Problem details: Give back all of the data, word for word.

Dataset extract:
Computed values

Formula & Space group & Case & measured & Method & Remark & Result \\
\hline
WZ AlAs & - & germanium incorporated on the aluminum sublattice, 1 of 18 replaced & - & r2SCAN meta-GGA & - & cell length a 4.016 Å; c lattice constant 6.585 Å; average distance from the dopant site to its 4 nearest neighbors 2.529 Å; relative change in volume per atom 0.534 % \\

Reply to the exercise:
Computed values

Formula & Space group & Case & measured & Method & Remark & Result \\
\hline
WZ AlAs & - & germanium incorporated on the aluminum sublattice, 1 of 18 replaced & - & r2SCAN meta-GGA & - & cell length a 4.016 Å; c lattice constant 6.585 Å; average distance from the dopant site to its 4 nearest neighbors 2.529 Å; relative change in volume per atom 0.534 % \\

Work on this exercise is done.